### Task to carry out
Your task is to find every line in the records that holds the string "Cmmm" and copy it.
───── Excerpted records
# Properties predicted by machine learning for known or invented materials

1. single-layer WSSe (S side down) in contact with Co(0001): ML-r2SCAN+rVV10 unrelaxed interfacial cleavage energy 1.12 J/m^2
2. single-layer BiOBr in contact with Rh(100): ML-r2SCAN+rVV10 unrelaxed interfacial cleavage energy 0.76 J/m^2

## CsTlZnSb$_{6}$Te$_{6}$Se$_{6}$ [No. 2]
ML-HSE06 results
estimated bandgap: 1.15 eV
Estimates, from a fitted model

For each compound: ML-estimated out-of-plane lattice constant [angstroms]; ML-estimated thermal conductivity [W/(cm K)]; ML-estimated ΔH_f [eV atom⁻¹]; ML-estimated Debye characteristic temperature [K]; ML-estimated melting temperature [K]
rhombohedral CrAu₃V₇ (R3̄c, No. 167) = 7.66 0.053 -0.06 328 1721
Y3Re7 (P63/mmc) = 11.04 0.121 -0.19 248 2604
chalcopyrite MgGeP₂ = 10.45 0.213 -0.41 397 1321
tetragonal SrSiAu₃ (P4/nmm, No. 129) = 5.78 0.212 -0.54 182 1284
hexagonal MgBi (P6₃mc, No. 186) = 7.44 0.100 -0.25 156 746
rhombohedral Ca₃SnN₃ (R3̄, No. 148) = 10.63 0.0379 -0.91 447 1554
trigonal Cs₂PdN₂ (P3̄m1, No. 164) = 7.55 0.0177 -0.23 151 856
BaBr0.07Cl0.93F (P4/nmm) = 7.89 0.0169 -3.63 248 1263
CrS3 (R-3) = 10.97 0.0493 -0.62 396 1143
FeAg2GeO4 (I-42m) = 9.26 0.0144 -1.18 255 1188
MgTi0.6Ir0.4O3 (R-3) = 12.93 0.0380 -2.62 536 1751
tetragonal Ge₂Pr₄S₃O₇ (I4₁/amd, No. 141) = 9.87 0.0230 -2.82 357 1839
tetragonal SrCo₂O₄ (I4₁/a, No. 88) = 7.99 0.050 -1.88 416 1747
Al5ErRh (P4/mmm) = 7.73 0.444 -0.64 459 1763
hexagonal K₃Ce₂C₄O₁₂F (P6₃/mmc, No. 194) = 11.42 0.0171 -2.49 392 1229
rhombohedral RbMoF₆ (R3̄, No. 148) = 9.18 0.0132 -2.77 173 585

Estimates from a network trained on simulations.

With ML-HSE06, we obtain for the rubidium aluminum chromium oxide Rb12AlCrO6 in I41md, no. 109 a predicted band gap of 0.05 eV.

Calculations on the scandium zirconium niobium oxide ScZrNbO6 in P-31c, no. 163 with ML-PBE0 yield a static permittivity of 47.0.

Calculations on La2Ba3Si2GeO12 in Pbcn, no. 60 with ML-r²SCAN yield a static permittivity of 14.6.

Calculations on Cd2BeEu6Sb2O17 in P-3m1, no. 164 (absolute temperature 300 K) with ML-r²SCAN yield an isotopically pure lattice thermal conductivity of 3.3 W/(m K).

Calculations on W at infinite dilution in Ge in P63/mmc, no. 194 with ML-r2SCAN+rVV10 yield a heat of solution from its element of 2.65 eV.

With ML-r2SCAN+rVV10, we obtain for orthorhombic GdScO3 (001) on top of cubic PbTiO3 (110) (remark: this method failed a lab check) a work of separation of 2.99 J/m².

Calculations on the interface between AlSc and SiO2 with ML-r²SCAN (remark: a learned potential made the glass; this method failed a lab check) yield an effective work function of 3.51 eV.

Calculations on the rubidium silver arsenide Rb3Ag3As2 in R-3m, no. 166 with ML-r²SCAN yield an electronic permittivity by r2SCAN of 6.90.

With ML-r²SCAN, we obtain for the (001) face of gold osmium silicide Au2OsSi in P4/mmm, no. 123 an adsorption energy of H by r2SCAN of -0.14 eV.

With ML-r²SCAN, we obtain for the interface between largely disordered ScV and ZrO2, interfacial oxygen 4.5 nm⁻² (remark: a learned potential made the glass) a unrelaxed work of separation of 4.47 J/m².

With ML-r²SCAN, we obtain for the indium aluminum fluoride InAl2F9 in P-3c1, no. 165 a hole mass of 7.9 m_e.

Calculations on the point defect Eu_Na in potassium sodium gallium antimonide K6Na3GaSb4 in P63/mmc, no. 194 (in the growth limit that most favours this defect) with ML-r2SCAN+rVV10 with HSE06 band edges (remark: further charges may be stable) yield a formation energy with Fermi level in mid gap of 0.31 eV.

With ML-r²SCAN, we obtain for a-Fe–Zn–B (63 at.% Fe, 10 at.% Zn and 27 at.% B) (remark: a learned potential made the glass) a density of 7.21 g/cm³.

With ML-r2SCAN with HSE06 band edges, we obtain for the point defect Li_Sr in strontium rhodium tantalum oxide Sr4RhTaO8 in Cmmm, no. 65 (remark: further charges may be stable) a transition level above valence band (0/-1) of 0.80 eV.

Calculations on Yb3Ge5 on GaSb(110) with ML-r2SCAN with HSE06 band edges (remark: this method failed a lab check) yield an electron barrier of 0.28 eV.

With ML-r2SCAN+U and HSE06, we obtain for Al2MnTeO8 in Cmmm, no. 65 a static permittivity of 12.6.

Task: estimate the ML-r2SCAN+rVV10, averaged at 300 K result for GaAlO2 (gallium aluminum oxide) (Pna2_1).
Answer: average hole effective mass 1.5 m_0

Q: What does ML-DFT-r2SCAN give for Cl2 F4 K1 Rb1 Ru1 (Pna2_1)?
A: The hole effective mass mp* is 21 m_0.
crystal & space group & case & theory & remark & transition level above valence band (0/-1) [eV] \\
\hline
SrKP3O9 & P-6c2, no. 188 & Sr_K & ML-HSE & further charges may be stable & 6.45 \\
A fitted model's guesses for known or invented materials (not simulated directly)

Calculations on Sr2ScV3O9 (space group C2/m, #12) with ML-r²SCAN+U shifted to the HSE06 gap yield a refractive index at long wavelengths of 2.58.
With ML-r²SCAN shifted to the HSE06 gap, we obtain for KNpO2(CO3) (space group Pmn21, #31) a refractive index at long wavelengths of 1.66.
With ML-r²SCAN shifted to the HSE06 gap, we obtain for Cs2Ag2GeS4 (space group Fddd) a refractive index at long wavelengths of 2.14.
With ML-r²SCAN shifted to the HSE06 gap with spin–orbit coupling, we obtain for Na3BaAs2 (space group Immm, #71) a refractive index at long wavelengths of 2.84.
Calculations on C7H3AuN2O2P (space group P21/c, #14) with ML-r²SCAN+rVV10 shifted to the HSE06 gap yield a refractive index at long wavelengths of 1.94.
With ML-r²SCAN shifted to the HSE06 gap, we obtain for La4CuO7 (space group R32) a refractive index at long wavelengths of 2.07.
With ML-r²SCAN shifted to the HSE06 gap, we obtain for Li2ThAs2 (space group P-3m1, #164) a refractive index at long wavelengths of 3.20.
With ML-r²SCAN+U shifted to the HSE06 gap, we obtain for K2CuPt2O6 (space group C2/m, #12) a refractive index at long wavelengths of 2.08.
──────────
───── Excerpted records
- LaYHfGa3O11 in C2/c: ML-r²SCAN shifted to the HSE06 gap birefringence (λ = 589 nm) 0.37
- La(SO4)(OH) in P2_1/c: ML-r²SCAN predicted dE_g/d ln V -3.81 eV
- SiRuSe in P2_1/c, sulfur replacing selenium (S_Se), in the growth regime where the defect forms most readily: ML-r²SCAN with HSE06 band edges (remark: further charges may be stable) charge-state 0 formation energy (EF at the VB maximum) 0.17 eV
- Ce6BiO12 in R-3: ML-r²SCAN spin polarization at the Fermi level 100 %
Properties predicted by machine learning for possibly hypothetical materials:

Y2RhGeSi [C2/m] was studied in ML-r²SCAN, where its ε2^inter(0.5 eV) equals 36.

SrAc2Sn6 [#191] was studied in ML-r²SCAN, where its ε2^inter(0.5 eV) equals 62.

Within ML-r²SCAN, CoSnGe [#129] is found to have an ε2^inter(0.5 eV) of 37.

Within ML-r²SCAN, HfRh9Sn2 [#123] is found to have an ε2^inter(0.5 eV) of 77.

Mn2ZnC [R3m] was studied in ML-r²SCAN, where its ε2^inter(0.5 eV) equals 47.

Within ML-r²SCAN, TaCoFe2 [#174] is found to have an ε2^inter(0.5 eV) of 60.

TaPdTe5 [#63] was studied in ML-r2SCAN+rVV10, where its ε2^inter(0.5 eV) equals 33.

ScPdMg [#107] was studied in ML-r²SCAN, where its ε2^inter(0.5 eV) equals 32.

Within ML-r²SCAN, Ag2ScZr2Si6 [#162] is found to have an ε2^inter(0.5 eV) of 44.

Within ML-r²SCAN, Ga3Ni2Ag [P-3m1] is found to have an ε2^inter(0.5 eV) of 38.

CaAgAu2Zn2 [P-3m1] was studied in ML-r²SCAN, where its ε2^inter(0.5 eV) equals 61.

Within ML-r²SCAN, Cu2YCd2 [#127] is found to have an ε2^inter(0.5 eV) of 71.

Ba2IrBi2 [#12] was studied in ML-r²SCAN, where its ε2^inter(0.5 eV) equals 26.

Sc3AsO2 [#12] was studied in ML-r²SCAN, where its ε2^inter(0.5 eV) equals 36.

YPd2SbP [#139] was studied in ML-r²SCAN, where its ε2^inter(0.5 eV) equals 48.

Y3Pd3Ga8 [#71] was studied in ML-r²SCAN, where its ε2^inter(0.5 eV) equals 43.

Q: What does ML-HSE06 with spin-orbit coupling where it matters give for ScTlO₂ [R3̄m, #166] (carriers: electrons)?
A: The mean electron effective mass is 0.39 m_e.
──────────
### Task result
With ML-r2SCAN with HSE06 band edges, we obtain for the point defect Li_Sr in strontium rhodium tantalum oxide Sr4RhTaO8 in Cmmm, no. 65 (remark: further charges may be stable) a transition level above valence band (0/-1) of 0.80 eV.
With ML-r2SCAN+U and HSE06, we obtain for Al2MnTeO8 in Cmmm, no. 65 a static permittivity of 12.6.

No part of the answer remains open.